• _BRIEF_: Which lines of the material contain the word "intermetallic"? Show each one.

• _EXCERPTED RECORDS_:
Predictions of a model fitted to DFT (not first-principles results).

Crystal & Method & Remark & Electron barrier [eV] \\
\hline
RhPb on a 6H-SiC (0001) substrate & ML-r2SCAN with HSE06 band edges & this method failed a lab check & 1.09 \\
Ni2Si on 6H-SiC(0001) & ML-r2SCAN with HSE06 band edges & this method failed a lab check & 1.28 \\
Ta$_5$Sb$_4$ on an InGaP$_2$ (001) substrate & ML-r2SCAN with HSE06 band edges & this method failed a lab check & 0.90 \\
ScPd on In2AsP(001) & ML-r2SCAN with HSE06 band edges & this method failed a lab check & -0.25 \\
Rh2Sn on H-terminated diamond(110) & ML-r2SCAN with HSE06 band edges & this method failed a lab check & 4.91 \\
Pt2Sn3 on AlGaN2(10-10) & ML-r2SCAN with HSE06 band edges & this method failed a lab check & 2.13 \\
YS on a β-Ga$_2$O$_3$ (100) substrate & ML-r2SCAN with HSE06 band edges & this method failed a lab check & 0.11 \\
LaPt$_2$ on a diamond (111) substrate & ML-r2SCAN with HSE06 band edges & this method failed a lab check & 4.03 \\
Ti3AlC2 on AlP(001) & ML-r2SCAN with HSE06 band edges & this method failed a lab check & 0.42 \\
MoB on a Si (001) substrate, with interfacial S & ML-r2SCAN with HSE06 band edges & this method failed a lab check & 0.50 \\
NiAs$_2$ on a CdTe (001) substrate & ML-r2SCAN with HSE06 band edges & this method failed a lab check & 0.59 \\
ScNi$_2$Ga on a diamond (001) substrate & ML-r2SCAN with HSE06 band edges & this method failed a lab check & 4.07 \\
VNi$_2$Ga on a Ga$_2$AsSb (001) substrate & ML-r2SCAN with HSE06 band edges & this method failed a lab check & 0.03 \\
CoAs on a SiGe (001) substrate & ML-r2SCAN with HSE06 band edges & this method failed a lab check & 0.72 \\
RhGe on a 4H-SiC (000$\bar{1}$) substrate & ML-r2SCAN with HSE06 band edges & this method failed a lab check & 1.29 \\
ErAu$_2$ on a Si (001) substrate, with interfacial Sb & ML-r2SCAN with HSE06 band edges & this method failed a lab check; 4f levels left out & 0.17 \\
Ti$_2$N on a Si (001) substrate, with interfacial Au & ML-r2SCAN with HSE06 band edges & this method failed a lab check & 0.45 \\
TiIr on a Si (001) substrate & ML-r2SCAN with HSE06 band edges & this method failed a lab check & 0.39 \\
TaIr on β-Ga2O3(100) & ML-r2SCAN with HSE06 band edges & this method failed a lab check & 0.34 \\
YGa$_2$ on a 3C-SiC (001) substrate & ML-r2SCAN with HSE06 band edges & this method failed a lab check & 0.49 \\
TiOs on GaN(10-10) & ML-r2SCAN with HSE06 band edges & this method failed a lab check & 0.59 \\
NiB on AlGaN2(000-1) & ML-r2SCAN with HSE06 band edges & this method failed a lab check & 1.54 \\
PdSn$_4$ on an InP (110) substrate & ML-r2SCAN with HSE06 band edges & this method failed a lab check & 0.40 \\
Ta5B6 on AlGaN2(0001) & ML-r2SCAN with HSE06 band edges & this method failed a lab check & 2.14 \\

Nb3HfC [C2/m] / ML-r2SCAN meta-GGA / spectral width of the indefinite-permittivity range 0.000 eV
CoTiSbO6 [P42nm] / ML-r2SCAN+U / vibrational free energy F_vib at T = 200 K 66.1 meV/atom
Zr4Ba3Sn8 [C2/m] / ML-r2SCAN meta-GGA / root-mean-square Fermi velocity 3.08 ×10⁵ m/s
Hf3TiAu2 [Cm] / ML-r2SCAN meta-GGA / visible light transmittance of a 10 nm film 20.8 %
Y2IrAgC [P4/mmm] / ML-r2SCAN meta-GGA / spectral width of the indefinite-permittivity range 0.000 eV
PdAu2Sn2As2 [C2/m] / ML-r2SCAN meta-GGA / reflectance at 650 nm 63.3 %
SrCuZn3 [P4/nmm] / ML-r2SCAN meta-GGA / absorptive part of the interband relative permittivity at 1.25 eV 28.3
CsSr3CdH7 [Pc] / ML-r2SCAN+rVV10 / hole DOS mass mdh 2.76 m_0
{"formula": "CuMn2AlSe4", "sg": "I-42m", "xc": "ML-DFT-r2SCAN", "formation energy [eV/atom]": -0.84}
{"formula": "Li2BaCa2Si2", "sg": "R-3m", "xc": "ML-rev-vdW-DF2", "formation energy [eV/atom]": -0.39}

Output of a DFT surrogate for materials that may not exist (not calculations)

MgMnB4 [P6/mmm] was studied in ML-r²SCAN, where its estimated band gap E_g equals 0.00 eV.
the HfSiO4/Al3Mg interface was studied in ML-r²SCAN (remark: a learned potential made the glass; this method failed a lab check), where its EWF equals 3.74 eV.
Within ML-r2SCAN+rVV10, CuZn(110) on sinoite-structured Si2N2O(010) (remark: this method failed a lab check) is found to have a W_sep of 1.70 J m-2.
Hf0.56Sr0.44O1.56 glass was studied in ML-r2SCAN+rVV10 (remark: a learned potential made the glass), where its mass density (ρ) equals 7.06 g/cm3.
Within ML-r²SCAN, Cd2TeS (112) [P-4m2] is found to have a *H2O adsorption energy ΔE from r2SCAN of -0.66 eV.
ZrCoRhIn [F-43m] was studied in ML-r²SCAN, where its unscreened plasma frequency equals 3.24 eV.
Li on Sr's site in SrIn2S4 [Fddd] was studied in ML-r2SCAN+rVV10 with HSE06 band edges (remark: further charges may be stable), where its (0/-1) level relative to the valence band maximum equals 0.68 eV.
ScRh4Sn3 (001) [I4/mmm] was studied in ML-r²SCAN, where its WF equals 4.31 eV.
Within ML-r2SCAN+D3, Ge0.31Si0.2Sb0.07S0.42 glass (remark: a learned potential made the glass) is found to have a formation energy of -0.24 eV per atom.
the Rh(100) [Fm-3m]/MoTe2(0001) [P63/mmc] interface was studied in ML-r2SCAN+rVV10 with HSE06 band edges (remark: this method failed a lab check), where its n-type SBH equals 0.52 eV.
Ba3La2Mg5Al5Zn10 [P-3m1] was studied in ML-r²SCAN, where its formation energy from the elements equals -0.27 eV per atom.
The (110) surface of VLa4Sn4 [I4/m] was studied in ML-RPBE, where its RPBE-calculated oxygen adsorption energy ΔE_O* equals -1.85 eV.
Within ML-r2SCAN+rVV10, MgBr2·8H2O [Cmce] is found to have an electron effective mass of 0.44 m₀.
PaZn12Cr2Co2 [R3m] was studied in ML-r²SCAN, where its formation energy from the elements equals -0.07 eV per atom.
Rb4MgW2O6F6 [R-3m] was studied in ML-r²SCAN, where its shear modulus equals 23.7 GPa.
Within ML-r2SCAN+rVV10, Li4Zr3S8 [P4132] (calculated at 300 K) is found to have a lattice thermal conductivity without isotope scattering of 1.93 W/m-K.
Cu migration by the vacancy mechanism in MgCu2O2 [I41/amd] (charge: 1, path: the easiest) was studied in ML-HSE06 on a learned potential's paths, where its activation barrier for hopping equals 0.63 eV.
Within ML-r2SCAN+rVV10 with HSE06 band edges, the V_Sr defect in Sr5Se4S [Immm] (under the most favorable growth conditions for the defect) (remark: further charges may be stable) is found to have an E_form (E_F at midgap) of 1.16 eV.
Within ML-r2SCAN+rVV10, the PbF4(001) [I4/mmm]/Bi2Te3(0001) [R-3m] interface (remark: this method failed a lab check) is found to have a W_sep of 0.47 J m-2.
Within ML-HSE06, Cs2NbBr5Cl [I4mm] is found to have an estimated band gap E_g of 1.56 eV.
VAsO4 [Pmn21] was studied in ML-r²SCAN, where its estimated band gap E_g equals 1.25 eV.
Within ML-HSE06, Ba4Sn3Te7Se4 [P422] is found to have an ε_∞ of 7.75.
Within ML-r2SCAN+rVV10, Y0.73Si0.08H0.19 glass (2.476 g/cc) (remark: a learned potential made the glass) is found to have a Young's modulus of elasticity of 61 GPa.
Within ML-r²SCAN, LaFe2GeP [I4mm] is found to have an unscreened plasma frequency of 1.79 eV.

Mn₅Si₃ on silicon(111)
functional: ML-r²SCAN with HSE06 band edges
remark: this method failed a lab check
n-type SBH: 0.43 eV

TaV₅C₃(101̄) slab in No. 12
functional: ML-DFT (r2SCAN)
surface formation energy: 3.00 J/m2

BaCo9Si4 in I4/mcm, (001) surface
functional: ML-RPBE
hydrogen adsorption energy calculated with the RPBE functional: -0.50 eV

KSrYSi₂O₇ in No. 2, N-for-O substitution
functional: ML-r²SCAN with HSE06 band edges
remark: further charges may be stable
acceptor ionization energy (0/-): 2.60 eV

tantalum(V) oxide in No. 15
functional: ML-hybrid DFT (HSE06)
static dielectric constant κ: 31.2

Lu₂O₂(O₂) in No. 14
functional: ML-DFT (r2SCAN)
hole effective mass m_p*: 2.12 mₑ

amorphous Al39Sc34Ti18Si9 oxide
functional: ML-DFT (r2SCAN)
remark: a learned potential made the glass
formation energy E_f: -3.27 eV atom⁻¹

KCsS in No. 194
functional: ML-hybrid DFT (HSE06)
estimated E_g: 3.31 eV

Task: estimate the ML-r2SCAN+rVV10 with HSE06 band edges result for the Pnma Cs2S (100)/P63/mmc WS2 (0001) heterojunction.
Answer: valence offset (film less substrate) 0.77 eV

Q: What does ML-r2SCAN+rVV10 with HSE06 band edges give for Fm-3m NaF(100) on Immm CsS(101), fit 2?
A: The valence offset (film less substrate) is -4.33 eV.

Task: estimate the ML-r2SCAN+rVV10 with HSE06 band edges result for the I-42d CuAlSe2 (110)/Pn-3m SiC2N4 (110) heterojunction.
Answer: valence offset (film less substrate) 1.80 eV

Task: estimate the ML-r2SCAN+rVV10 with HSE06 band edges result for the P21/c HfO2 (10-1)/P63mc AlN (10-10) heterojunction.
Answer: valence offset (film less substrate) -0.98 eV

Task: estimate the ML-r2SCAN+rVV10 with HSE06 band edges result for the R32 Ga7Te10 (01-12)/P21/c As2Se3 (010) heterojunction.
Answer: valence offset (film less substrate) 0.63 eV

Q: What does ML-r2SCAN+rVV10 with HSE06 band edges give for the Ibam SiS2 (100)/P21/m ZrSe3 (001) heterojunction?
A: The valence offset (film less substrate) is -1.07 eV.

Task: estimate the ML-r2SCAN+rVV10 with HSE06 band edges result for the Fm-3m HfO2 (110)/C2/c SrSiO3 (10-1) heterojunction.
Answer: valence offset (film less substrate) 1.12 eV

Task: estimate the ML-r2SCAN+rVV10 with HSE06 band edges result for R-3m RbErS2(10-14) on P-43m Cu3TaS4(110) (remark: 4f levels left out).
Answer: valence offset (film less substrate) -0.28 eV

Q: What does ML-r2SCAN+rVV10 with HSE06 band edges give for Fm-3m LaN(100) on P-3m1 Ge2As2Te5(0001)?
A: The valence offset (film less substrate) is 0.00 eV.

Task: estimate the ML-r2SCAN+rVV10 with HSE06 band edges result for the R-3 CaPtF6 (10-11)/Fd-3m ZnAl2S4 (100) heterojunction.
Answer: valence offset (film less substrate) -2.06 eV

Q: What does ML-r2SCAN+rVV10 with HSE06 band edges give for the Fm-3m Na2O (110)/R-3m TlBiS2 (10-14) heterojunction?
A: The valence offset (film less substrate) is -1.83 eV.

Task: estimate the ML-r2SCAN+rVV10 with HSE06 band edges result for the R-3m Ba3P2O8 (0001)/Fm-3m GeTe (110) heterojunction.
Answer: valence offset (film less substrate) -1.26 eV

1. (SiO<sub>2</sub>)<sub>0.742</sub>(Sc<sub>2</sub>O<sub>3</sub>)<sub>0.176</sub>(Al<sub>2</sub>O<sub>3</sub>)<sub>0.082</sub> glass: ML-DFT-r2SCAN (remark: a learned potential made the glass) formation energy -3.13 eV/atom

crystal & symmetry & case & method & remark & result \\
\hline
LiVMnSn intermetallic & F-43m & - & ML-HSE06 & - & predicted VBM–CBM gap 0.00 eV \\
GaAs/Zn$_x$Cd$_{1-x}$S (x = 0.1875) heterojunction on Ge(110) & - & - & ML-HSE06 with spin–orbit coupling & this method failed a lab check & E$_c$(second layer) - E$_c$(first layer) -0.46 eV \\
non-crystalline 75.1TeO$_2$·19ZrO$_2$·5.8La$_2$O$_3$ & - & - & ML-r2SCAN+rVV10 & a learned potential made the glass & Young's modulus 50.8 GPa \\
LuAu$_5$ intermetallic & P6/mmm & - & ML-r2SCAN & - & plasma frequency ω$_p$ 5.78 eV \\
cubic PrMg$_2$(110)/tetragonal ZnSnAs$_2$(110) & - & - & ML-r2SCAN+rVV10 & this method failed a lab check & separation work 2.15 J/m^2 \\
magnesium scandium oxide (MgSc$_4$O$_6$) & P-1 & - & ML-HSE06 & - & predicted VBM–CBM gap 0.24 eV \\
In$_{0.1875}$Al$_{0.8125}$As$_{0.3125}$Sb$_{0.6875}$/Al$_x$Ga$_{1-x}$Sb (x = 0.5) heterojunction on Zn$_{0.375}$Cd$_{0.625}$Se(001) & - & - & ML-HSE06 with spin–orbit coupling & this method failed a lab check & E$_c$(second layer) - E$_c$(first layer) 0.01 eV \\
Y$_3$PS$_2$ & Immm & - & ML-r2SCAN+rVV10 & - & predicted VBM–CBM gap 0.00 eV \\
orthorhombic HfSi$_2$(021)/orthorhombic Ge$_2$ON$_2$(110) & - & - & ML-r2SCAN+rVV10 & this method failed a lab check & separation work 1.92 J/m^2 \\
cubic Cu(110) contact to CaHfO$_3$(001) [Pnma] & - & - & ML-r2SCAN+rVV10 with HSE06 band edges & this method failed a lab check & φ$_{Bn}$ 2.38 eV \\
K$_x$Ag$_{1-x}$SbO$_3$ (x = 0.5)/NaSbO$_3$ heterojunction on LSAT(001) & - & - & an ML model of a dielectric-dependent hybrid with spin–orbit coupling & this method failed a lab check & E$_c$(second layer) - E$_c$(first layer) 1.00 eV \\
cesium copper tin oxide (Cs$_{10}$Cu$_4$Sn$_2$O$_7$) & I-4m2 & - & ML-r2SCAN+rVV10 & - & shear elastic modulus 8.1 GPa \\
scandium zirconium nitride (ScZrN$_2$) & R-3m & (10-14) face & an ML model of the study of adsorption in HSE06 (starting from r2SCAN's structures) & - & E$_{ads}$ of CO (HSE06) -0.60 eV \\
La$_3$CuSiSe$_7$ & P6$_3$ & beryllium replacing silicon & ML-r2SCAN+rVV10 with HSE06 band edges & further charges may be stable & (0/-1) thermodynamic transition level above the valence band edge 0.26 eV \\
Rh$_3$Se$_8$/Ga$_2$AsSb(110) contact & - & - & ML-r2SCAN with HSE06 band edges & this method failed a lab check & φ$_{Bn}$ 0.15 eV \\
Na$_{11}$Sb$_5$O$_{11}$ & Cm & - & ML-r2SCAN+rVV10 & - & formation enthalpy -1.60 eV/atom \\
CaIrSn intermetallic & P4/nmm & interchange of one Ir atom and one Ca atom, charge: 0 & ML-r2SCAN & - & E$_f$ (close antisite pair) 3.87 eV \\
non-crystalline 77.2SiO$_2$·17Al$_2$O$_3$·5.8TiO$_2$ & - & - & ML-HSE06 & a learned potential made the glass & predicted band gap including tail states 4.78 eV \\
monolayer SnSe on Nb(110) & - & - & ML-r2SCAN+rVV10 & - & ideal work of separation (unrelaxed) 4.10 J/m^2 \\
tantalum niobium carbide (Ta$_2$NbC$_3$) & P-3m1 & (0001) face & ML-r2SCAN & - & surface energy 3.49 J/m^2 \\
SrNi(CrO$_4$)$_2$ & P1 & (11-1) face & ML-r2SCAN+U & - & VBM depth below vacuum 7.53 eV \\
trigonal Li3LuP2 & P-3m1 & vacant P site, under the most favorable growth conditions for the defect & ML-r2SCAN with HSE06 band edges & further charges may be stable & ΔH$_f$ (E$_F$ = E$_{VBM}$ + E$_g$/2) 0.15 eV \\
Co(0001)/1L Bi$_2$Te$_3$ contact & - & - & ML-r2SCAN+rVV10 with HSE06 band edges & this method failed a lab check & φ$_{Bn}$ -0.82 eV \\
amorphous Ti0.6Ga0.4O1.31N0.33 on Ge & - & - & ML-r2SCAN with hybrid band edges & a learned potential made the glass; this method failed a lab check & conduction band offset (insulator relative to the semiconductor) 1.11 eV \\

Properties predicted by machine learning (not first-principles results).

AgRuTb4 (F-43m) by ML-r²SCAN+rVV10 -> E 70 GPa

• _EXPECTED OUTPUT_:
LiVMnSn intermetallic & F-43m & - & ML-HSE06 & - & predicted VBM–CBM gap 0.00 eV \\
LuAu$_5$ intermetallic & P6/mmm & - & ML-r2SCAN & - & plasma frequency ω$_p$ 5.78 eV \\
CaIrSn intermetallic & P4/nmm & interchange of one Ir atom and one Ca atom, charge: 0 & ML-r2SCAN & - & E$_f$ (close antisite pair) 3.87 eV \\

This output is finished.